Task goal: Search the entries for the word "check". Copy every line that holds it.

Excerpted data:
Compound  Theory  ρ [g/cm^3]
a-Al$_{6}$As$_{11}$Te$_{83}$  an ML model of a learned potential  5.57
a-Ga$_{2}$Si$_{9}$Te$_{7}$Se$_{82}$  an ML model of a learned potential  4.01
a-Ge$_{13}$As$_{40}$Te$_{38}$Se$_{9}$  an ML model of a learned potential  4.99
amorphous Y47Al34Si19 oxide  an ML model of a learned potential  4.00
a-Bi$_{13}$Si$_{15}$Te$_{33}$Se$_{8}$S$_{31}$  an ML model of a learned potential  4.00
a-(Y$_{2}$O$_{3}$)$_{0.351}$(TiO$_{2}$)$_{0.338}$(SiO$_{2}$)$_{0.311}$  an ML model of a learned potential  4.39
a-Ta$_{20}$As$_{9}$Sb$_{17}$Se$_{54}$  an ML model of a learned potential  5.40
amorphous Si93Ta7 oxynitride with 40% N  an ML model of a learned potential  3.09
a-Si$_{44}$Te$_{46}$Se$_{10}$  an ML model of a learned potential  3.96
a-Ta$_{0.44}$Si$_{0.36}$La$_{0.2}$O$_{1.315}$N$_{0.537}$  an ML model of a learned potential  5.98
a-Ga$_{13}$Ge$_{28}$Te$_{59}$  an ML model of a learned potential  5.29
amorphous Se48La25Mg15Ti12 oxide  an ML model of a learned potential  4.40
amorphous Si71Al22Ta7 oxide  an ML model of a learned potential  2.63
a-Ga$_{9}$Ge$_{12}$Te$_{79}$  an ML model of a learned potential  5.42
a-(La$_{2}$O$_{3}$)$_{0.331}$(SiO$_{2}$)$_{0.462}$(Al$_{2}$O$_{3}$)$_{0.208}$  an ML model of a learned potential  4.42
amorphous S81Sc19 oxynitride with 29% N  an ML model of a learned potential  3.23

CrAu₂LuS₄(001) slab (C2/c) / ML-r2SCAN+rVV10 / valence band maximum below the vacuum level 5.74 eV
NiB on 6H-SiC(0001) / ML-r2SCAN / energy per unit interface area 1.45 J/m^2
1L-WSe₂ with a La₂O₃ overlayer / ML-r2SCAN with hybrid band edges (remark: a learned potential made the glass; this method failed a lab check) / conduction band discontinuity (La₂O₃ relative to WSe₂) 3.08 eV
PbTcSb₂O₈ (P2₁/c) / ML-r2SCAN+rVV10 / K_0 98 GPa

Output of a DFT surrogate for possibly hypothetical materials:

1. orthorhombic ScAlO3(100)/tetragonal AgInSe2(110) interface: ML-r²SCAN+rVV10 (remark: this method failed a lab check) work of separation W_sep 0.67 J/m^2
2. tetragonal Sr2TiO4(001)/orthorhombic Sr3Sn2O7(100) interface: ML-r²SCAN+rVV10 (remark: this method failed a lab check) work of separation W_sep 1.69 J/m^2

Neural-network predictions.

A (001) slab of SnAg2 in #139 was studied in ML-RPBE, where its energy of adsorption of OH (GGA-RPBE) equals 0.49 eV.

Result for this task:
1L-WSe₂ with a La₂O₃ overlayer / ML-r2SCAN with hybrid band edges (remark: a learned potential made the glass; this method failed a lab check) / conduction band discontinuity (La₂O₃ relative to WSe₂) 3.08 eV
1. orthorhombic ScAlO3(100)/tetragonal AgInSe2(110) interface: ML-r²SCAN+rVV10 (remark: this method failed a lab check) work of separation W_sep 0.67 J/m^2
2. tetragonal Sr2TiO4(001)/orthorhombic Sr3Sn2O7(100) interface: ML-r²SCAN+rVV10 (remark: this method failed a lab check) work of separation W_sep 1.69 J/m^2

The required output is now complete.